* What the task requires:
Repeat precisely the span of lines below that opens with the line containing "Si -4.685 -1.108 15.464" and closes with the line containing "Rh -8.4 -0.014 29.518", both included.

* Data for analysis:
--------

Relaxed structures: Fm-3m Rh2P(110) on I4/mcm V5Si3(110)

4 cells of Rh2P(110) on 3 of V5Si3(110), with [1-12] along [1-1-1]; the film is strained by +4.5% and +4.0% in the plane and −3.9% along its normal. The learned potential PET-MAD placed the film on the substrate, for up to three pairs of terminations. DFT then relaxed up to 6 Å on each side of the interface, with the rest of the substrate held and the rest of the film rigid, and the same atoms of each slab alone.

The interface (24 P, 48 Rh, 36 Si and 60 V atoms), relaxed in r2SCAN+rVV10:
168
Lattice="-2.3452 6.6044 0 -11.726 -6.6044 0 0 0 38.4" pbc="T T F"
Si -12.899 0.001 7.683
Si -10.555 -0.003 7.686
Si -8.208 0.001 7.683
Si -5.864 -0.003 7.686
Si -3.518 0.001 7.683
Si -1.174 -0.003 7.686
V -11.726 -4.631 8.712
Si -9.383 -3.303 8.671
V -11.726 -1.975 8.715
V -7.036 -1.975 8.715
V -9.38 1.973 8.712
V -4.69 1.973 8.712
Si -7.038 3.301 8.671
Si -2.347 3.301 8.671
V -4.691 4.629 8.715
V -9.379 -0.99 9.674
V -4.689 -0.99 9.674
V -11.726 0.989 9.676
V -7.035 0.989 9.676
V -2.345 0.989 9.676
V -2.344 5.614 9.674
Si -11.728 -5.496 10.987
V -10.547 -3.304 10.955
V -8.217 -3.302 10.953
Si -11.726 -1.11 10.989
Si -7.035 -1.11 10.989
Si -2.345 -1.11 10.989
Si -9.383 1.109 10.987
Si -4.692 1.109 10.987
V -8.202 3.3 10.955
V -5.872 3.302 10.953
V -3.511 3.3 10.955
V -1.181 3.302 10.953
V -9.38 -0.989 12.308
V -4.69 -0.989 12.308
V -11.726 0.99 12.309
V -7.036 0.99 12.309
V -2.345 0.99 12.309
V -2.345 5.616 12.308
Si -9.381 -3.302 13.168
Si -7.036 3.302 13.168
Si -2.345 3.302 13.168
V -11.726 -4.629 13.284
V -11.726 -1.976 13.284
V -7.036 -1.976 13.284
V -9.381 1.976 13.284
V -4.69 1.976 13.284
V -4.69 4.629 13.284
Si -12.899 0 14.276
Si -10.553 0 14.276
Si -8.208 0 14.276
Si -5.863 0 14.276
Si -3.518 0 14.276
Si -1.173 0 14.276
V -9.375 -4.628 15.232
V -2.35 4.629 15.232
V -9.361 -1.973 15.274
V -4.684 -1.958 15.279
V -7.042 1.958 15.279
V -2.364 1.973 15.274
Si -11.725 -3.302 15.353
Si -7.021 -3.308 15.366
Si -4.704 3.308 15.366
V -11.755 -5.579 16.226
V -11.696 -1.026 16.226
V -7.03 -1.004 16.27
V -2.351 -0.98 16.256
V -9.374 0.98 16.257
V -4.696 1.005 16.269
V -12.9 -3.285 17.537
V -10.551 -3.32 17.537
V -8.195 -3.33 17.54
V -5.843 -3.284 17.542
Si -11.761 1.046 17.475
V -5.88 3.284 17.542
V -3.529 3.33 17.54
Si -2.309 5.559 17.474
Si -9.349 -1.144 17.62
Si -4.665 -1.091 17.598
Si -7.059 1.092 17.6
Si -2.376 1.144 17.621
V -11.781 -5.688 19.004
V -6.952 -0.953 19.007
V -11.666 -0.916 19.004
V -2.364 -0.843 19.042
V -9.354 0.84 19.048
V -4.771 0.952 19.009
V -9.367 -4.567 19.608
V -2.356 4.567 19.608
Si -6.99 -3.38 19.679
Si -11.725 -3.302 19.728
Si -4.735 3.378 19.679
V -9.403 -2.062 19.944
V -4.596 -1.883 19.895
V -7.126 1.886 19.899
V -2.322 2.06 19.946
P -12.894 0.001 20.945
Rh -8.277 -0.267 21.216
Rh -3.444 0.255 21.21
P -5.863 -0.001 21.279
Rh -10.718 0.667 21.444
Rh -3.345 5.942 21.445
Rh -10.709 -4.258 21.643
Rh -12.738 -2.344 21.643
Rh -6.318 -2.295 21.644
Rh -5.389 2.288 21.645
P -8.364 -3.63 21.66
P -3.358 3.637 21.66
Rh -9.343 -2.45 23.305
Rh -2.383 2.456 23.305
P -7.033 3.305 23.259
Rh -4.719 -0.839 23.352
P -9.377 -0.034 23.41
P -2.347 0.04 23.411
Rh -7.008 0.852 23.352
Rh -9.366 2.351 23.388
Rh -4.709 4.259 23.385
Rh -11.824 -5.742 23.506
P -11.724 -3.299 23.542
Rh -11.627 -0.855 23.505
Rh -5.871 -2.498 25.2
Rh -8.185 -0.836 25.233
P -12.898 0.003 25.244
P -5.863 0.004 25.224
Rh -3.538 0.843 25.234
Rh -5.852 2.505 25.201
Rh -10.501 -4.113 25.28
P -8.177 -3.288 25.255
Rh -12.948 -2.485 25.279
Rh -10.542 0.846 25.293
P -3.548 3.295 25.255
Rh -3.528 5.764 25.293
Rh -11.729 -5.773 27.112
P -11.724 -3.297 27.099
Rh -9.384 -2.471 27.112
Rh -11.72 -0.825 27.111
Rh -4.685 -0.825 27.111
P -9.379 0.006 27.099
P -2.343 0.006 27.099
Rh -7.038 0.831 27.112
Rh -9.375 2.477 27.111
Rh -2.339 2.477 27.111
P -7.034 3.308 27.099
Rh -4.693 4.133 27.112
Rh -10.539 -4.135 28.942
Rh -12.918 -2.46 28.94
Rh -5.883 -2.46 28.94
Rh -8.194 -0.833 28.942
Rh -10.573 0.842 28.94
Rh -3.538 0.842 28.94
Rh -5.849 2.47 28.942
Rh -3.504 5.772 28.942
P -8.207 -3.298 29.016
P -12.898 0.004 29.016
P -5.862 0.004 29.016
P -3.517 3.307 29.016
P -11.726 -3.292 30.749
P -9.38 0.01 30.749
P -2.345 0.01 30.749
P -7.035 3.312 30.749
Rh -11.764 -5.749 30.77
Rh -9.419 -2.446 30.77
Rh -11.684 -0.85 30.768
Rh -4.649 -0.85 30.768
Rh -7.074 0.856 30.77
Rh -9.339 2.452 30.768
Rh -2.303 2.452 30.768
Rh -4.728 4.158 30.77

The strained slab of Fm-3m Rh2P(110) alone (24 P and 48 Rh atoms), relaxed in r2SCAN+rVV10:
72
Lattice="-2.3452 6.6044 0 -11.726 -6.6044 0 0 0 22.4" pbc="T T F"
Rh -10.505 -4.154 6.614
P -8.205 -3.297 6.613
Rh -12.939 -2.441 6.614
Rh -5.903 -2.441 6.614
Rh -8.161 -0.852 6.614
P -12.896 0.005 6.613
P -5.86 0.005 6.613
Rh -10.593 0.861 6.614
Rh -3.557 0.861 6.614
Rh -5.815 2.451 6.614
P -3.514 3.307 6.613
Rh -3.47 5.753 6.614
Rh -11.731 -5.767 8.438
P -11.722 -3.297 8.361
Rh -9.386 -2.464 8.438
Rh -11.715 -0.827 8.438
Rh -4.679 -0.827 8.438
P -9.377 0.005 8.361
P -2.341 0.005 8.361
Rh -7.04 0.838 8.438
Rh -9.37 2.475 8.437
Rh -2.334 2.475 8.438
P -7.032 3.308 8.361
Rh -4.695 4.14 8.438
Rh -10.551 -4.125 10.267
P -8.204 -3.297 10.278
Rh -12.892 -2.47 10.267
Rh -5.857 -2.47 10.266
Rh -8.206 -0.823 10.267
P -12.894 0.005 10.278
P -5.859 0.005 10.278
Rh -10.547 0.832 10.266
Rh -3.512 0.832 10.267
Rh -5.86 2.479 10.267
P -3.513 3.307 10.278
Rh -3.515 5.782 10.267
Rh -11.725 -5.772 12.131
P -11.72 -3.296 12.118
Rh -9.38 -2.47 12.131
Rh -11.716 -0.824 12.13
Rh -4.681 -0.824 12.13
P -9.375 0.006 12.118
P -2.339 0.006 12.118
Rh -7.035 0.832 12.131
Rh -9.371 2.478 12.13
Rh -2.336 2.478 12.13
P -7.03 3.309 12.118
Rh -4.689 4.134 12.131
Rh -10.536 -4.134 13.96
P -8.204 -3.297 14.035
Rh -12.915 -2.459 13.959
Rh -5.879 -2.459 13.959
Rh -8.19 -0.832 13.96
P -12.894 0.005 14.035
P -5.858 0.005 14.035
Rh -10.569 0.843 13.959
Rh -3.534 0.843 13.959
Rh -5.845 2.47 13.96
P -3.513 3.308 14.035
Rh -3.5 5.773 13.96
Rh -11.76 -5.748 15.789
P -11.722 -3.292 15.768
Rh -9.415 -2.445 15.789
Rh -11.68 -0.849 15.787
Rh -4.645 -0.849 15.787
P -9.377 0.011 15.768
P -2.341 0.011 15.768
Rh -7.07 0.857 15.789
Rh -9.335 2.453 15.787
Rh -2.3 2.453 15.787
P -7.032 3.313 15.768
Rh -4.725 4.159 15.789

The interface (24 P, 48 Rh, 36 Si and 60 V atoms), relaxed in r2SCAN+rVV10:
168
Lattice="-2.3452 6.6044 0 -11.726 -6.6044 0 0 0 38.4" pbc="T T F"
Si -12.896 -0.003 7.569
Si -8.206 -0.003 7.569
Si -3.515 -0.003 7.569
Si -9.377 -3.305 8.425
Si -7.032 3.3 8.425
Si -2.341 3.3 8.425
V -11.723 -4.644 8.466
V -11.725 -1.967 8.471
V -7.035 -1.967 8.471
V -9.378 1.96 8.466
V -4.688 1.96 8.466
V -4.689 4.638 8.471
V -9.448 -0.988 9.457
V -4.757 -0.988 9.457
V -11.655 0.987 9.46
V -6.965 0.987 9.46
V -2.275 0.987 9.46
V -2.412 5.616 9.457
Si -11.679 -5.482 10.738
V -10.543 -3.287 10.69
V -8.216 -3.319 10.693
V -5.852 -3.287 10.69
Si -11.771 -1.124 10.739
Si -7.081 -1.124 10.739
Si -2.391 -1.124 10.739
Si -9.334 1.123 10.738
Si -4.643 1.123 10.738
V -5.871 3.285 10.693
V -3.507 3.318 10.69
V -1.181 3.285 10.693
V -9.393 -0.98 12.051
V -4.702 -0.98 12.051
V -11.713 0.982 12.051
V -7.023 0.982 12.051
V -2.332 0.982 12.051
V -2.357 5.624 12.051
Si -9.383 -3.301 12.909
Si -7.038 3.303 12.909
Si -2.348 3.303 12.909
V -11.726 -4.629 13.034
V -11.726 -1.976 13.034
V -7.036 -1.976 13.034
V -9.381 1.976 13.034
V -4.69 1.976 13.034
V -4.69 4.629 13.034
Si -12.899 0 14.027
Si -10.553 0 14.027
Si -8.208 0 14.027
Si -5.863 0 14.027
Si -3.518 0 14.027
Si -1.173 0 14.027
V -9.376 -4.621 14.997
V -9.368 -1.972 15.02
V -4.693 -1.977 15.019
V -7.053 1.967 15.02
V -2.357 1.978 15.012
V -2.345 4.627 14.985
Si -11.718 -3.29 15.117
Si -7.029 -3.304 15.142
Si -4.713 3.301 15.125
V -11.714 -5.585 15.982
V -11.722 -0.983 15.991
V -7.062 -0.995 16.014
V -2.381 -0.993 15.995
V -9.381 0.982 15.996
V -4.67 0.993 16.006
Si -2.375 5.523 17.241
V -12.891 -3.278 17.309
V -10.553 -3.288 17.325
V -8.212 -3.272 17.343
Si -4.778 -1.109 17.333
Si -11.716 1.136 17.276
Si -7.01 1.096 17.311
Si -2.32 1.116 17.319
V -5.89 3.319 17.327
V -3.53 3.301 17.312
Si -9.369 -1.101 17.353
V -8.248 3.272 17.384
V -11.634 -5.623 18.618
V -11.677 -0.957 18.556
V -2.48 -0.948 18.646
V -7.119 -0.955 18.687
V -9.418 0.931 18.743
V -4.642 0.955 18.698
V -2.339 4.607 19.43
V -9.396 -4.636 19.543
Si -11.753 -3.277 19.545
Si -4.676 3.326 19.497
Si -7.118 -3.341 19.636
V -4.808 -2.053 19.585
V -7.159 1.924 19.572
V -2.364 2.02 19.596
V -9.48 -1.913 19.699
Si -1.108 0.021 20.495
Si -12.813 -0.346 20.67
Si -5.884 -0.027 20.694
P -8.397 0.21 20.842
Rh -3.559 -0.102 21.117
Rh -10.708 0.389 21.272
Rh -7.247 -1.766 21.409
Rh -10.937 -4.77 21.491
Rh -5.175 2.032 21.469
Rh -3.949 4.662 21.542
P -10.925 -1.984 21.617
Rh -1.357 3.717 21.636
Rh -7.856 2.751 21.722
P -6.28 4.344 21.828
P -2.018 1.575 21.874
Rh -7.677 0.398 23.293
Rh -9.956 -2.87 23.427
Rh -5.289 -1.216 23.393
Rh -12.261 -1.044 23.365
Rh -0.754 0.375 23.357
Rh -9.985 2.092 23.412
P -9.845 -5.291 23.492
P -7.676 -2.141 23.595
P -5.45 1.151 23.603
Rh -3.084 2.194 23.637
P -2.881 4.622 23.576
Rh -5.306 3.682 23.708
Rh -11.165 -4.561 25.288
P -11.141 -2.024 25.349
Rh -8.817 -1.205 25.338
P -8.842 1.24 25.286
Rh -1.699 3.772 25.341
Rh -6.451 -2.879 25.355
P -4.174 -2.004 25.404
Rh -11.132 0.426 25.36
Rh -4.146 0.403 25.366
P -1.752 1.249 25.371
Rh -6.569 2.03 25.379
Rh -4.12 5.426 25.387
P -9.993 -5.347 27.207
Rh -9.989 -2.875 27.22
P -7.648 -2.045 27.207
Rh -12.343 -1.219 27.221
Rh -5.308 -1.219 27.221
Rh -7.644 0.427 27.22
Rh -0.608 0.427 27.22
P -5.303 1.258 27.207
Rh -9.998 2.083 27.221
Rh -2.962 2.083 27.221
Rh -5.299 3.73 27.22
P -2.958 4.56 27.207
Rh -11.187 -4.51 29.049
Rh -8.842 -1.208 29.049
Rh -6.497 2.094 29.049
Rh -4.152 5.396 29.049
Rh -6.463 -2.883 29.05
P -11.167 -2.046 29.125
P -4.131 -2.046 29.125
Rh -11.154 0.419 29.05
Rh -4.118 0.419 29.05
P -8.822 1.257 29.125
P -1.786 1.257 29.125
Rh -1.773 3.722 29.05
P -9.995 -5.343 30.858
Rh -9.953 -2.9 30.877
P -7.65 -2.04 30.858
Rh -12.378 -1.194 30.879
Rh -5.343 -1.194 30.879
Rh -7.608 0.402 30.877
Rh -0.572 0.402 30.877
P -5.304 1.262 30.858
Rh -10.033 2.108 30.879
Rh -2.997 2.108 30.879
Rh -5.263 3.704 30.877
P -2.959 4.564 30.858

The interface (24 P, 48 Rh, 36 Si and 60 V atoms), relaxed in r2SCAN+rVV10:
168
Lattice="-2.3452 6.6044 0 -11.726 -6.6044 0 0 0 36" pbc="T T F"
Si -9.375 -3.303 6.517
Si -7.03 3.301 6.517
Si -2.34 3.301 6.517
V -11.721 -4.564 6.657
V -11.722 -2.036 6.658
V -7.032 -2.036 6.658
V -9.376 2.041 6.657
V -4.686 2.041 6.657
V -4.687 4.568 6.658
V -9.382 -1.027 7.615
V -4.692 -1.027 7.615
V -11.722 1.025 7.613
V -7.032 1.025 7.613
V -2.342 1.024 7.613
V -2.347 5.577 7.615
V -10.547 -3.302 8.814
V -8.216 -3.303 8.818
V -8.202 3.302 8.814
V -5.87 3.301 8.818
V -3.511 3.302 8.814
V -1.18 3.301 8.818
Si -11.724 -5.483 8.863
Si -11.729 -1.122 8.864
Si -7.039 -1.122 8.864
Si -2.349 -1.122 8.864
Si -9.379 1.121 8.863
Si -4.688 1.121 8.863
V -9.382 -0.982 10.164
V -4.692 -0.982 10.164
V -11.725 0.984 10.165
V -7.035 0.984 10.165
V -2.344 0.984 10.165
V -2.346 5.623 10.164
Si -9.385 -3.301 11.03
Si -7.04 3.303 11.03
Si -2.349 3.303 11.03
V -11.725 -4.623 11.167
V -11.729 -1.981 11.168
V -7.038 -1.981 11.168
V -9.38 1.982 11.167
V -4.69 1.982 11.167
V -4.693 4.623 11.168
Si -12.899 0 12.14
Si -10.553 0 12.14
Si -8.208 0 12.14
Si -5.863 0 12.14
Si -3.518 0 12.14
Si -1.173 0 12.14
V -9.381 -4.629 13.133
V -9.381 -1.976 13.133
V -4.69 -1.976 13.133
V -7.036 1.976 13.133
V -2.345 1.976 13.133
V -2.345 4.629 13.133
Si -11.726 -3.302 13.249
Si -7.036 -3.302 13.249
Si -4.69 3.302 13.249
V -11.711 -5.614 14.125
V -11.725 -0.999 14.101
V -7.034 -0.98 14.116
V -2.361 -0.99 14.132
V -9.37 0.994 14.108
V -4.686 0.998 14.117
V -10.553 -3.321 15.43
V -8.2 -3.303 15.43
V -5.872 -3.284 15.445
Si -9.378 -1.114 15.423
Si -11.71 1.112 15.438
Si -2.329 1.114 15.45
Si -2.345 5.489 15.42
V -12.881 -3.308 15.455
Si -4.685 -1.108 15.464
Si -7.027 1.141 15.452
V -5.838 3.327 15.474
V -3.514 3.3 15.461
V -11.719 -5.604 16.72
V -11.74 -1.02 16.675
V -9.326 0.999 16.738
V -4.689 1.031 16.712
V -7.029 -0.965 16.753
V -2.304 -0.993 16.754
V -9.37 -4.592 17.739
Si -11.687 -3.279 17.687
Si -7.079 -3.303 17.667
V -9.324 -2.091 17.674
Si -4.639 3.271 17.733
V -2.331 4.581 17.684
V -4.703 -1.957 17.811
V -2.262 1.955 17.774
V -7.108 2.15 17.751
Si -10.513 -0.12 18.545
Si -3.509 0.087 18.586
Si -8.186 -0.156 18.739
Si -12.879 -0.089 18.654
Si -5.876 0.218 18.678
Si -1.108 -0.167 18.86
Rh -11.777 -4.759 19.607
Rh -4.762 4.68 19.669
Rh -2.294 3.563 20.033
Rh -7.188 -3.312 20.07
P -7.227 3.814 20.084
Rh -9.564 -1.783 20.215
Rh -7.266 1.438 20.295
P -2.536 1.367 20.258
P -11.863 -2.351 20.511
Rh -4.641 -0.407 20.512
Rh -11.677 -0.011 20.605
P -9.578 1.121 20.599
Rh -1.407 0.044 21.799
Rh -6.047 3.353 21.99
P -3.771 4.162 21.989
Rh -3.761 1.725 22.103
P -10.896 -5.755 22.151
Rh -10.801 -3.363 22.17
P -8.41 -2.431 22.183
Rh -6.186 -1.722 22.165
Rh -13.221 -1.606 22.196
Rh -8.487 -0.02 22.229
P -6.039 0.768 22.159
Rh -10.797 1.839 22.299
Rh -4.886 5.01 23.905
Rh -12.045 -4.964 23.975
P -11.999 -2.481 24.034
P -4.889 -2.475 23.967
Rh -9.645 -1.66 24.022
Rh -11.98 0.036 23.983
Rh -4.886 -0.024 23.972
P -2.587 0.837 23.983
Rh -7.21 1.681 23.966
Rh -2.609 3.319 23.985
Rh -7.212 -3.294 24.093
P -9.603 0.855 24.071
P -10.786 -5.763 25.849
P -8.44 -2.461 25.849
P -6.095 0.841 25.849
P -3.75 4.144 25.849
Rh -10.782 -3.291 25.862
Rh -13.136 -1.635 25.863
Rh -6.1 -1.635 25.863
Rh -8.437 0.011 25.862
Rh -1.401 0.011 25.862
Rh -10.79 1.667 25.863
Rh -3.755 1.667 25.863
Rh -6.091 3.313 25.862
Rh -11.98 -4.927 27.691
Rh -7.256 -3.299 27.692
Rh -9.635 -1.624 27.691
Rh -11.946 0.003 27.692
Rh -4.91 0.003 27.692
Rh -7.289 1.678 27.691
Rh -2.565 3.305 27.692
Rh -4.944 4.98 27.691
P -11.959 -2.462 27.767
P -4.924 -2.462 27.767
P -9.614 0.84 27.767
P -2.578 0.84 27.767
P -10.787 -5.759 29.5
Rh -10.746 -3.317 29.518
P -8.442 -2.457 29.5
Rh -13.171 -1.61 29.521
Rh -6.135 -1.61 29.521
Rh -8.4 -0.014 29.518
Rh -1.365 -0.014 29.518
P -6.097 0.846 29.5
Rh -10.825 1.692 29.521
Rh -3.79 1.692 29.521
Rh -6.055 3.288 29.518
P -3.752 4.148 29.5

--------

* Answer to the problem:
Si -4.685 -1.108 15.464
Si -7.027 1.141 15.452
V -5.838 3.327 15.474
V -3.514 3.3 15.461
V -11.719 -5.604 16.72
V -11.74 -1.02 16.675
V -9.326 0.999 16.738
V -4.689 1.031 16.712
V -7.029 -0.965 16.753
V -2.304 -0.993 16.754
V -9.37 -4.592 17.739
Si -11.687 -3.279 17.687
Si -7.079 -3.303 17.667
V -9.324 -2.091 17.674
Si -4.639 3.271 17.733
V -2.331 4.581 17.684
V -4.703 -1.957 17.811
V -2.262 1.955 17.774
V -7.108 2.15 17.751
Si -10.513 -0.12 18.545
Si -3.509 0.087 18.586
Si -8.186 -0.156 18.739
Si -12.879 -0.089 18.654
Si -5.876 0.218 18.678
Si -1.108 -0.167 18.86
Rh -11.777 -4.759 19.607
Rh -4.762 4.68 19.669
Rh -2.294 3.563 20.033
Rh -7.188 -3.312 20.07
P -7.227 3.814 20.084
Rh -9.564 -1.783 20.215
Rh -7.266 1.438 20.295
P -2.536 1.367 20.258
P -11.863 -2.351 20.511
Rh -4.641 -0.407 20.512
Rh -11.677 -0.011 20.605
P -9.578 1.121 20.599
Rh -1.407 0.044 21.799
Rh -6.047 3.353 21.99
P -3.771 4.162 21.989
Rh -3.761 1.725 22.103
P -10.896 -5.755 22.151
Rh -10.801 -3.363 22.17
P -8.41 -2.431 22.183
Rh -6.186 -1.722 22.165
Rh -13.221 -1.606 22.196
Rh -8.487 -0.02 22.229
P -6.039 0.768 22.159
Rh -10.797 1.839 22.299
Rh -4.886 5.01 23.905
Rh -12.045 -4.964 23.975
P -11.999 -2.481 24.034
P -4.889 -2.475 23.967
Rh -9.645 -1.66 24.022
Rh -11.98 0.036 23.983
Rh -4.886 -0.024 23.972
P -2.587 0.837 23.983
Rh -7.21 1.681 23.966
Rh -2.609 3.319 23.985
Rh -7.212 -3.294 24.093
P -9.603 0.855 24.071
P -10.786 -5.763 25.849
P -8.44 -2.461 25.849
P -6.095 0.841 25.849
P -3.75 4.144 25.849
Rh -10.782 -3.291 25.862
Rh -13.136 -1.635 25.863
Rh -6.1 -1.635 25.863
Rh -8.437 0.011 25.862
Rh -1.401 0.011 25.862
Rh -10.79 1.667 25.863
Rh -3.755 1.667 25.863
Rh -6.091 3.313 25.862
Rh -11.98 -4.927 27.691
Rh -7.256 -3.299 27.692
Rh -9.635 -1.624 27.691
Rh -11.946 0.003 27.692
Rh -4.91 0.003 27.692
Rh -7.289 1.678 27.691
Rh -2.565 3.305 27.692
Rh -4.944 4.98 27.691
P -11.959 -2.462 27.767
P -4.924 -2.462 27.767
P -9.614 0.84 27.767
P -2.578 0.84 27.767
P -10.787 -5.759 29.5
Rh -10.746 -3.317 29.518
P -8.442 -2.457 29.5
Rh -13.171 -1.61 29.521
Rh -6.135 -1.61 29.521
Rh -8.4 -0.014 29.518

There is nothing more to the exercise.